• Problem: Copy out the data line by line exactly, from its start to the line bearing "When Li5Hg3 in", inclusive.

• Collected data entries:
When Cu3In2Ga in P6/mmm is calculated with DFT-r2SCAN, the calculated density is 7.80 g/cc, the ΔE vs. competing phases is 45 meV atom⁻¹, the cohesive energy is 3.27 eV atom⁻¹ and the density of states at the Fermi level is 0.30 per eV per atom.

When Sc2SbTe2 in No. 166 is calculated with r²SCAN+rVV10, the calculated density is 5.32 g/cc, the ΔE vs. competing phases is 147 meV atom⁻¹, the cohesive energy is 4.36 eV atom⁻¹ and the density of states at the Fermi level is 0.28 per eV per atom.

When Li5Hg3 in No. 193 is calculated with DFT-PBEsol, the calculated density is 7.21 g/cc and the density of states at the Fermi level is 0.40 per eV per atom.

We ran r²SCAN+rVV10 on beta-KTe in P63/mmc and found that its calculated density is 3.41 g/cc, its ΔE vs. competing phases is 17 meV atom⁻¹ and its cohesive energy is 2.71 eV atom⁻¹.

When Ag2HgGeF8 in No. 3 is calculated with r²SCAN+D4, the calculated density is 5.95 g/cc.

When Hg2P2Se6 in No. 2 is calculated with rev-vdW-DF2, the calculated density is 6.05 g/cc and the ΔE vs. competing phases is -15 meV atom⁻¹. In the lab, Hg2P2Se6 (monoclinic, C2/c) shows a density of 6.2 g/cm³ (calculated from X-ray cell).

We ran r²SCAN+rVV10 on SrPdP in P63/mmc and found that its calculated density is 5.72 g/cc, its ΔE vs. competing phases is -46 meV atom⁻¹, its cohesive energy is 4.43 eV atom⁻¹ and its density of states at the Fermi level is 0.47 per eV per atom.

When RbSbTe2 in No. 227 is calculated with r²SCAN+rVV10, the calculated density is 5.22 g/cc, the ΔE vs. competing phases is 45 meV atom⁻¹ and the cohesive energy is 2.72 eV atom⁻¹.

When TiAuAl in F-43m is calculated with DFT-PBEsol, the calculated density is 8.20 g/cc.

We ran r²SCAN+rVV10 on Cs2AgBiI6 in I4/m and found that its calculated density is 5.21 g/cc, its ΔE vs. competing phases is 9 meV atom⁻¹ and its cohesive energy is 2.60 eV atom⁻¹.

We ran r²SCAN+rVV10 on KNa2Nb3O9 in No. 158 and found that its calculated density is 4.57 g/cc, its ΔE vs. competing phases is 15 meV atom⁻¹ and its cohesive energy is 6.06 eV atom⁻¹.

We ran r²SCAN+rVV10 on TlAuS2 in I-42d and found that its calculated density is 7.74 g/cc, its ΔE vs. competing phases is 198 meV atom⁻¹, its cohesive energy is 3.12 eV atom⁻¹ and its density of states at the Fermi level is 0.03 per eV per atom.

• Answer area:
When Cu3In2Ga in P6/mmm is calculated with DFT-r2SCAN, the calculated density is 7.80 g/cc, the ΔE vs. competing phases is 45 meV atom⁻¹, the cohesive energy is 3.27 eV atom⁻¹ and the density of states at the Fermi level is 0.30 per eV per atom.

When Sc2SbTe2 in No. 166 is calculated with r²SCAN+rVV10, the calculated density is 5.32 g/cc, the ΔE vs. competing phases is 147 meV atom⁻¹, the cohesive energy is 4.36 eV atom⁻¹ and the density of states at the Fermi level is 0.28 per eV per atom.

When Li5Hg3 in No. 193 is calculated with DFT-PBEsol, the calculated density is 7.21 g/cc and the density of states at the Fermi level is 0.40 per eV per atom.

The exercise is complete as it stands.